REQUIRED WORK: Output every line below without omitting or altering anything.

INPUT DATA:
We ran r²SCAN+U on BiIn<sub>11</sub>W<sub>12</sub>O<sub>48</sub> (Cmmm) (remark: the magnetic order is undecided) and found that its total magnetic moment per atom is 0.17 μB/atom.
We ran r²SCAN+rVV10 on the (012) surface of RbCdCl3 (Pnma) and found that its surface formation energy is 0.35 J/m2.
Calculated properties

According to rSCAN, a 2D sheet of SnSeS (remark: doubtful: the cell and its end members may not have kept one structure) has a ΔE_mix vs. isostructural 2D SnS2 and 2D SnSe2 of 6.716 meV atom⁻¹. At the PET-OMAD-S (machine-learned potential) level, a 2D sheet of ordered SnSe0.75S1.25 (remark: doubtful: the cell and its end members may not have kept one structure) shows a ΔE_mix vs. isostructural 2D SnS2 and 2D SnSe2 of 5.671 meV atom⁻¹.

RESPONSE:
We ran r²SCAN+U on BiIn<sub>11</sub>W<sub>12</sub>O<sub>48</sub> (Cmmm) (remark: the magnetic order is undecided) and found that its total magnetic moment per atom is 0.17 μB/atom.
We ran r²SCAN+rVV10 on the (012) surface of RbCdCl3 (Pnma) and found that its surface formation energy is 0.35 J/m2.
Calculated properties

According to rSCAN, a 2D sheet of SnSeS (remark: doubtful: the cell and its end members may not have kept one structure) has a ΔE_mix vs. isostructural 2D SnS2 and 2D SnSe2 of 6.716 meV atom⁻¹. At the PET-OMAD-S (machine-learned potential) level, a 2D sheet of ordered SnSe0.75S1.25 (remark: doubtful: the cell and its end members may not have kept one structure) shows a ΔE_mix vs. isostructural 2D SnS2 and 2D SnSe2 of 5.671 meV atom⁻¹.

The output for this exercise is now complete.